In the following material, identify every line holding the string "dielectric" and return it.
========================================
Neural-network predictions for possibly hypothetical materials (not simulated directly)

Within ML-r2SCAN, TiCrSi4 [F222] is found to have an imaginary dielectric function ε2 (interband only) at 2 eV of 20.6.
Within ML-r2SCAN+rVV10, Sc6C3Br4Cl2 [P21] is found to have an electron density-of-states effective mass of 1.98 m_0.
Within ML-r2SCAN+rVV10, Nd4ZnTe3 [Pm-3m] is found to have a mean sound speed of 2.40 km/s.
Ga8AgSi2 [Immm] was studied in ML-r2SCAN, where its imaginary dielectric function ε2 (interband only) at 2 eV equals 32.0.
Li4ThTe4 (C2/m) / ML-r²SCAN shifted to the HSE06 gap + SOC / birefringence Δn at 589 nm 0.221
Ca2SeS (R-3m) / ML-r²SCAN+rVV10 shifted to the HSE06 gap / birefringence Δn at 589 nm 0.0031
Ba2Ag2SbN (P21) / ML-r²SCAN+rVV10 shifted to the HSE06 gap / birefringence Δn at 589 nm 0.74
Sr6Mg5B2Si11O36 (P1) / ML-r²SCAN shifted to the HSE06 gap / birefringence Δn at 589 nm 0.0130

formula, symmetry, functional, static dielectric constant ε_0
K₆ZnO₄, No. 152, ML-r2SCAN, 8.6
========================================
Answer for the task
Within ML-r2SCAN, TiCrSi4 [F222] is found to have an imaginary dielectric function ε2 (interband only) at 2 eV of 20.6.
Ga8AgSi2 [Immm] was studied in ML-r2SCAN, where its imaginary dielectric function ε2 (interband only) at 2 eV equals 32.0.
formula, symmetry, functional, static dielectric constant ε_0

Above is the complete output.